* _DESCRIPTION OF THE TASK_: Could you retype, exactly as written, every line from the top of the records through the line that contains "Computed values"?
------ RECORDS SUPPLIED ------
With r2SCAN+rVV10, we obtain for SbAsTe$_2$I$_2$ in Cm, No. 8 a D$_{calc}$ of 5.57 g/cm3, an energy relative to competing phases of 9 meV/atom and a cohesion energy of 2.48 eV atom⁻¹.
With DFT (PBEsol), we obtain for ZnPd(CN)$_2$ in Cmcm, No. 63 a D$_{calc}$ of 3.91 g/cm3 and a total DOS at the Fermi energy of 0.08 per eV per atom.
With r2SCAN+rVV10, we obtain for Rb$_2$Zr(BO$_3$)$_2$ in R-3m, No. 166 a D$_{calc}$ of 4.22 g/cm3 and a cohesion energy of 6.26 eV atom⁻¹.
Calculations on K$_3$ZrBBr$_{10}$ in R3m, No. 160 with DFT (r2SCAN) yield a D$_{calc}$ of 2.74 g/cm3, an energy relative to competing phases of 31 meV/atom and a cohesion energy of 3.35 eV atom⁻¹.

Computed values

A surface Ru atom (bonded to 9 Ru, and to Cl and Mo of the adsorbate; 0.1 Å above the adsorbate-free surface's top heavy atom; one of 2 alike) beside the adsorbed product of the step MoCl3* → MoCl2* + Cl* (earlier: MoCl5 dissociates at its bond to Cl, then the fragment gives Cl to the face) on uncovered (0001) face of ruthenium (adsorbate coverage of 0.99 per nm²) was studied in RPBE ΔSCF on r²SCAN+rVV10 geometries (remark: its lab check passed, but had no case like this; the product may have lower forms), where its BE(Ru 3d5/2) relative to the Fermi edge with single-line experimental calibration equals 279.70 eV and its XPS chemical shift of Ru 3d5/2 from the substrate component equals -0.30 eV.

Calculated properties

Calculations on calcium ruthenium iridium germanide (Ca₂RuIrGe₂) (Ibam) with r²SCAN yield an interband imaginary permittivity ε″ at 0.5 eV of 4.4, an interband imaginary permittivity ε″ at 0.75 eV of 1.9, an interband imaginary permittivity ε″ at 1 eV of 9.9, an interband imaginary permittivity ε″ at 1.25 eV of 29, an interband imaginary permittivity ε″ at 1.5 eV of 23 and an interband imaginary permittivity ε″ at 2 eV of 17.
Calculations on Ca₃AsBr₃ (Pm3̄m) with r2SCAN+rVV10 shifted to the HSE06 gap yield a RI (long-wavelength limit) of 2.13, a high-frequency relative permittivity of 4.55, a real part of the complex refractive index at 589 nm of 2.31, a photon energy at which the direct absorption coefficient reaches 1 μm⁻¹ of 2.50 eV, a theoretical offset of the absorption onset above the band gap of 0.00 eV and a photon energy at which the direct absorption coefficient reaches 10 μm⁻¹ of 2.93 eV.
------
* _ANSWER FOR THIS EXERCISE_:
With r2SCAN+rVV10, we obtain for SbAsTe$_2$I$_2$ in Cm, No. 8 a D$_{calc}$ of 5.57 g/cm3, an energy relative to competing phases of 9 meV/atom and a cohesion energy of 2.48 eV atom⁻¹.
With DFT (PBEsol), we obtain for ZnPd(CN)$_2$ in Cmcm, No. 63 a D$_{calc}$ of 3.91 g/cm3 and a total DOS at the Fermi energy of 0.08 per eV per atom.
With r2SCAN+rVV10, we obtain for Rb$_2$Zr(BO$_3$)$_2$ in R-3m, No. 166 a D$_{calc}$ of 4.22 g/cm3 and a cohesion energy of 6.26 eV atom⁻¹.
Calculations on K$_3$ZrBBr$_{10}$ in R3m, No. 160 with DFT (r2SCAN) yield a D$_{calc}$ of 2.74 g/cm3, an energy relative to competing phases of 31 meV/atom and a cohesion energy of 3.35 eV atom⁻¹.

Computed values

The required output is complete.